■ YOUR INSTRUCTIONS ■
From the records below, please repeat exactly the line that has "30.84 GPa |", the line that has "hole barrier: 3.07 eV", and every line between them, and nothing else.

━━ RECORDED DATA ━━

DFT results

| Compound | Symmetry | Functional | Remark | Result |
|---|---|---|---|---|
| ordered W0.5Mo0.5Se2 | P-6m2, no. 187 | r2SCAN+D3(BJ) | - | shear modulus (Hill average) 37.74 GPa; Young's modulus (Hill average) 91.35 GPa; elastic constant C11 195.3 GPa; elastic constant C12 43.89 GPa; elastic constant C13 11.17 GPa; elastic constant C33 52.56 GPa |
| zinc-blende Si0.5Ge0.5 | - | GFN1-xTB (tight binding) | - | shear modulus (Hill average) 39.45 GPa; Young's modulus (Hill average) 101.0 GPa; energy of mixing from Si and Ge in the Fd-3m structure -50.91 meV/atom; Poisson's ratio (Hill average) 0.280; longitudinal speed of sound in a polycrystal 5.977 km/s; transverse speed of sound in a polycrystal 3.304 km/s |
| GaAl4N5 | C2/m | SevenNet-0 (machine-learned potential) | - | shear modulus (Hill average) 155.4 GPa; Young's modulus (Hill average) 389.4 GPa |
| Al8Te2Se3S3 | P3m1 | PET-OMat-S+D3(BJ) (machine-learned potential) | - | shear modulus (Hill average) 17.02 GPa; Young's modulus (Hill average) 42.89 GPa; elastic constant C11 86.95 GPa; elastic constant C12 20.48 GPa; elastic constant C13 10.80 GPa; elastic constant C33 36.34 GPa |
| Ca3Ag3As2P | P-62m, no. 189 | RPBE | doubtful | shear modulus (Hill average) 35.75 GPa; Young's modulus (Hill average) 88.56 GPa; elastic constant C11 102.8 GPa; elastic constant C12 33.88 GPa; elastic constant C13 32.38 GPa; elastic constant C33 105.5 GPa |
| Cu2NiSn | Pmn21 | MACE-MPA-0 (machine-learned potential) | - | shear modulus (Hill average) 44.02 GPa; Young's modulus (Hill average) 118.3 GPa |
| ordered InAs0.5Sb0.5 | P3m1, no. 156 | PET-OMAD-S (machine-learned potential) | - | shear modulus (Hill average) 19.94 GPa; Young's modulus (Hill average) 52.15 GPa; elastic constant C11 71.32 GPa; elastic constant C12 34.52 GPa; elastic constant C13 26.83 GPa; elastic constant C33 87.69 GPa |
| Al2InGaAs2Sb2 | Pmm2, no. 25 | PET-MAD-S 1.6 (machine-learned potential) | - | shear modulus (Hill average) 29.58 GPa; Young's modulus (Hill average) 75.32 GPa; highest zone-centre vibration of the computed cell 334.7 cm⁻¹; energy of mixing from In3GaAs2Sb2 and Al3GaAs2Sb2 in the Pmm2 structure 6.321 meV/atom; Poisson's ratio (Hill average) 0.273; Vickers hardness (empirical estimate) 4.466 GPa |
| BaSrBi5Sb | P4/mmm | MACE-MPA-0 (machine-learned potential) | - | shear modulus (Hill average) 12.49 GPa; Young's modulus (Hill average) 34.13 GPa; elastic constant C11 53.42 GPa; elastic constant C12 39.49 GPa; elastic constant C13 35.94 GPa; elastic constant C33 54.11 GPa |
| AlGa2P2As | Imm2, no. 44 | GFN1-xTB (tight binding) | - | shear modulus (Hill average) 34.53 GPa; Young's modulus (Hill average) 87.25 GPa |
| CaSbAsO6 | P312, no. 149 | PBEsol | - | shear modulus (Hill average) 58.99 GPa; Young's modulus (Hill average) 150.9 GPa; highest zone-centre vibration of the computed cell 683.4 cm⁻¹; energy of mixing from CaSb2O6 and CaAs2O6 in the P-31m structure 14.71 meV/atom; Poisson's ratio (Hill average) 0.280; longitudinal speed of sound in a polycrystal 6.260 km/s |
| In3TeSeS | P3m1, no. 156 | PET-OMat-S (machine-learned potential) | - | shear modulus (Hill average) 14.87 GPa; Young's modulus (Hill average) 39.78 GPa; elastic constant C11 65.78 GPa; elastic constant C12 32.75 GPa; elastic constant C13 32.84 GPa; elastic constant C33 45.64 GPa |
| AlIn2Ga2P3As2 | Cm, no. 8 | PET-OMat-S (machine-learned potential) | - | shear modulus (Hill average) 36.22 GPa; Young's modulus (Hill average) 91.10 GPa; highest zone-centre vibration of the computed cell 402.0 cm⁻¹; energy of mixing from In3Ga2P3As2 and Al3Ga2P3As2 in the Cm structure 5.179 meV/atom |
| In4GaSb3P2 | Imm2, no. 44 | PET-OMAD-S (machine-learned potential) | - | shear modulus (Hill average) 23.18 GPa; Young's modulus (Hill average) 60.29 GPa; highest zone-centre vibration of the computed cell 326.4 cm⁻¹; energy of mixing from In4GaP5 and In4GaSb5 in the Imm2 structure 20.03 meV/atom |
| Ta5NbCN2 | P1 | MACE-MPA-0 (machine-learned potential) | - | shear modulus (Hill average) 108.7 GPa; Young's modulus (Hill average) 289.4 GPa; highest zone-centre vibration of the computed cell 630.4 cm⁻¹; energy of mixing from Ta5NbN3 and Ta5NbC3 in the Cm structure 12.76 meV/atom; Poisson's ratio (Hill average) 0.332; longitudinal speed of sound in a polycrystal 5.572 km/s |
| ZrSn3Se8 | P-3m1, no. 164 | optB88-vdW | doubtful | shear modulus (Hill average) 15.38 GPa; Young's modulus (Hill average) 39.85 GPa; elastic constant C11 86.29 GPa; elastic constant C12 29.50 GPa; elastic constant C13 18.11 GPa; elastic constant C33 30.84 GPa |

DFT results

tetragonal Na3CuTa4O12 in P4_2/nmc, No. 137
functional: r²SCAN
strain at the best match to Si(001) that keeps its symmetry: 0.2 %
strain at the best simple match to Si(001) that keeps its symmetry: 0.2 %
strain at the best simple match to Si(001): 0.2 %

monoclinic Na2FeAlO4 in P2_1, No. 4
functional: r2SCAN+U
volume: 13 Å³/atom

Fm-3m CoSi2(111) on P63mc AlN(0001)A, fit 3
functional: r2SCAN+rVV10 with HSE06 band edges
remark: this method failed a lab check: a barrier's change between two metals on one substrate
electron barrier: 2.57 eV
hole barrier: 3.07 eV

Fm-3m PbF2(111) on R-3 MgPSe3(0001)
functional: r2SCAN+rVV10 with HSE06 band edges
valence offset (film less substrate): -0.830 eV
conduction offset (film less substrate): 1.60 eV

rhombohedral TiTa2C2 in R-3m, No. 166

━━━

■ REPLY TO THE EXERCISE ■
| ZrSn3Se8 | P-3m1, no. 164 | optB88-vdW | doubtful | shear modulus (Hill average) 15.38 GPa; Young's modulus (Hill average) 39.85 GPa; elastic constant C11 86.29 GPa; elastic constant C12 29.50 GPa; elastic constant C13 18.11 GPa; elastic constant C33 30.84 GPa |

DFT results

tetragonal Na3CuTa4O12 in P4_2/nmc, No. 137
functional: r²SCAN
strain at the best match to Si(001) that keeps its symmetry: 0.2 %
strain at the best simple match to Si(001) that keeps its symmetry: 0.2 %
strain at the best simple match to Si(001): 0.2 %

monoclinic Na2FeAlO4 in P2_1, No. 4
functional: r2SCAN+U
volume: 13 Å³/atom

Fm-3m CoSi2(111) on P63mc AlN(0001)A, fit 3
functional: r2SCAN+rVV10 with HSE06 band edges
remark: this method failed a lab check: a barrier's change between two metals on one substrate
electron barrier: 2.57 eV
hole barrier: 3.07 eV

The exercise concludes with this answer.